- **EXERCISE DESCRIPTION**: Copy each line from the data that has the word "r²SCAN" in it.

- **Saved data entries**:

************

[SCAN+rVV10] calcium molybdenum oxide CaMo2O4 [I4_1/amd]: E_f = -2.28 eV atom⁻¹
[MACE-MPA-0 (machine-learned potential)] rhodium manganese selenide RhMnSe4 [C2/m] (remark: doubtful: it includes the strain energy of another functional's geometry): E_f = -0.41 eV atom⁻¹
[HSE06 hybrid DFT] intermetallic Ag8Al3Ga3 [Pm], ordered, space group Pm, 67% unlike pairs (remark: doubtful: it includes the strain energy of another functional's geometry): E_f = -0.01 eV atom⁻¹
[HSE06 hybrid DFT] KIrTe2 [P-3m1]: E_f = -0.71 eV atom⁻¹
[PET-OMat-S (machine-learned potential)] intermetallic Mn6CoPtNi4 [Amm2]: E_f = -0.11 eV atom⁻¹
[PET-OMAD-S (machine-learned potential)] Mg3Zn3S4Se2 [P3m1]: E_f = -1.04 eV atom⁻¹
[r2SCAN meta-GGA] VMnFeMg [P-43m] (remark: doubtful): E_f = 0.03 eV atom⁻¹
[BEEF-vdW] MgCdO2 [Pmmn]: E_f = -1.88 eV atom⁻¹
[DFT (PBEsol)] Ag3Ga2AlSeS5 [P1]: E_f = -0.57 eV atom⁻¹
[r2SCAN meta-GGA] tantalum niobium gallium carbide TaNbGaC [Pm]: E_f = -0.62 eV atom⁻¹
[r2SCAN meta-GGA] Au2CoGeS4 [Pmn2_1], moments aligned ferromagnetically: E_f = -0.22 eV atom⁻¹
[MACE-MPA-0 (machine-learned potential)] lead tin zirconium oxide Pb2SnZr3O9 [P4/mmm]: E_f = -2.50 eV atom⁻¹
[WC] barium iridium zinc oxide Ba2IrZnO6 [Fm-3m]: E_f = -1.83 eV atom⁻¹
[MS-B86bl] Pd4GeSi [P4/mmm] (remark: doubtful: it includes the strain energy of another functional's geometry): E_f = -0.58 eV atom⁻¹
[r²SCAN-L] Ga5AlP4Sb2 [P3m1] (remark: doubtful: it includes the strain energy of another functional's geometry): E_f = -0.35 eV atom⁻¹
[vdW-DF-cx] magnesium cadmium sulfide MgCd3S4 [R3m] (remark: doubtful: it includes the strain energy of another functional's geometry): E_f = -0.91 eV atom⁻¹
[HSE06 hybrid DFT] Ca2ZrO2Se2 [I4/mmm]: E_f = -2.62 eV atom⁻¹
[r2SCAN meta-GGA] titanium cobalt iridium antimonide Ti4Co3IrSb4 [P-43m]: E_f = -0.73 eV atom⁻¹
[DFT (PBEsol)] intermetallic Fe6Co2MnNi [I4mm], ordered, space group I4mm, 71% unlike pairs: E_f = 0.04 eV atom⁻¹
[r²SCAN+rVV10] Sn2Ge3Se5 [R-3m]: E_f = -0.26 eV atom⁻¹
[HSE06 hybrid DFT] Cs2GeBr4 [I4/mmm]: E_f = -1.44 eV atom⁻¹
[r2SCAN meta-GGA] tungsten arsenide WAs2 [Cmc2_1]: E_f = -0.02 eV atom⁻¹
[DFT (PBEsol)] intermetallic Fe3GaZn2 [P4/mmm]: E_f = 0.03 eV atom⁻¹
[r2SCAN meta-GGA] Al4Co5 [I4/mmm]: E_f = -0.32 eV atom⁻¹
[DFT (PBEsol)] AgGaCl3Br [P1]: E_f = -0.91 eV atom⁻¹
[HSE06 hybrid DFT] tin telluride SnTe2 [I4/mcm]: E_f = -0.11 eV atom⁻¹
[rSCAN] Y2HfTaZn12 [P-6m2] (remark: doubtful: it includes the strain energy of another functional's geometry): E_f = -0.20 eV atom⁻¹
[DFT-LDA] C3S2 [Cmce] (remark: doubtful: it includes the strain energy of another functional's geometry): E_f = 0.74 eV atom⁻¹
[mBEEF] silver strontium oxide Ag2SrO2 [P-3m1]: E_f = -1.17 eV atom⁻¹
[TM] intermetallic HfTiRuFe [P4mm]: E_f = -0.54 eV atom⁻¹
[HSE06 hybrid DFT] intermetallic HfMn2Zn3 [P4/mmm] (remark: not the ground state): E_f = -0.11 eV atom⁻¹
[DFT (PBEsol)] Ga3Al3N4As2 [P3m1]: E_f = -0.54 eV atom⁻¹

************

- **RESPONSE**:
[r²SCAN-L] Ga5AlP4Sb2 [P3m1] (remark: doubtful: it includes the strain energy of another functional's geometry): E_f = -0.35 eV atom⁻¹
[r²SCAN+rVV10] Sn2Ge3Se5 [R-3m]: E_f = -0.26 eV atom⁻¹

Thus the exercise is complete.